### WORK INSTRUCTIONS
Below are lines of data, and only some are wanted. Please repeat exactly those from the line that has "NaK₂BP₂ (C2/m, no." through the line that has "rubidium potassium silver".

(Saved entries)
________________________

cobalt copper fluoride CoCuF₆ (C2/m, no. 12), point defect Cd_Cu, site fraction 1/4 by HISS (remark: doubtful: the run may have ended in a false, metastable or unconverged electronic or spin state) => computed widest gap near the Fermi level 1.641 eV, computed gap between filled and empty levels 0.079 eV, net spin moment of the cell 17 μB
gadolinium iron carbide GdFeC₂ (Amm2, no. 38) by MACE-MPA-0 (machine-learned potential) => volume 12.5 Å³ per atom
magnesium lead tin selenide Mg₂PbSnSe₄ (Pmm2, no. 25), neutral point defect V_Se (site 1 of 4), 32-atom supercell by PBE0-1/3 => computed widest gap near the Fermi level 1.630 eV, computed gap between filled and empty levels 1.630 eV
rubidium manganese bromide Rb₃Mn₂Br₇ (I4/mmm, no. 139) by PBEsol+SOC (remark: not the ground state) => largest spin moment on one atom 4.420 μB, largest orbital moment on one atom, in size 0.009 μB
intermetallic Ru₆NiAl₇ (R3̄, no. 148), point defect Zn_Al (next to 1 Ni and 7 Ru), site fraction 1/14 by DFT-PBEsol => density of states within about 0.4 eV of the Fermi level 0.722 states/eV per atom
pyrite-type magnesium peroxide, point defect Ir_Mg, site fraction 1/8 by BEEF-vdW => net spin moment of the cell 0.999 μB, largest spin moment on one atom 0.084 μB
NaK₂BP₂ (C2/m, no. 12), neutral point defect V_Na, 36-atom supercell by DFT (LDA) => computed widest gap near the Fermi level 1.710 eV, computed gap between filled and empty levels 0.000 eV
ZrCs₂Br₅I (I4mm, no. 107), point defect Ba_Cs, site fraction 1/8 by DFT-HSE06 (remark: doubtful: it includes the strain energy of another functional's geometry) => substitution energy -0.36 eV
CdHgZnS3 (P21), (100) surface, 6.0 Å film by DFT-r2SCAN => surface energy 0.38 J/m²
rubidium potassium silver antimonide Rb₂KAg₃Sb₂ (R3̄m, no. 166), point defect Sr_K, site fraction 1/4 by rSCAN (remark: doubtful: it includes the strain energy of another functional's geometry) => substitution energy 0.59 eV
scandium germanide Sc₅Ge₃ (Fmmm, no. 69), point defect Mo_Sc (14-fold site), site fraction 1/20 by DFT-PBEsol => density of states within about 0.4 eV of the Fermi level 0.999 states/eV per atom
intermetallic BaCaMgAu₂ (I4̄m2, no. 119), neutral point defect V_Ba, 25-atom supercell by DFT-r2SCAN => density of states within about 0.4 eV of the Fermi level 0.574 states/eV per atom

________________________

### ANSWER SPACE
NaK₂BP₂ (C2/m, no. 12), neutral point defect V_Na, 36-atom supercell by DFT (LDA) => computed widest gap near the Fermi level 1.710 eV, computed gap between filled and empty levels 0.000 eV
ZrCs₂Br₅I (I4mm, no. 107), point defect Ba_Cs, site fraction 1/8 by DFT-HSE06 (remark: doubtful: it includes the strain energy of another functional's geometry) => substitution energy -0.36 eV
CdHgZnS3 (P21), (100) surface, 6.0 Å film by DFT-r2SCAN => surface energy 0.38 J/m²
rubidium potassium silver antimonide Rb₂KAg₃Sb₂ (R3̄m, no. 166), point defect Sr_K, site fraction 1/4 by rSCAN (remark: doubtful: it includes the strain energy of another functional's geometry) => substitution energy 0.59 eV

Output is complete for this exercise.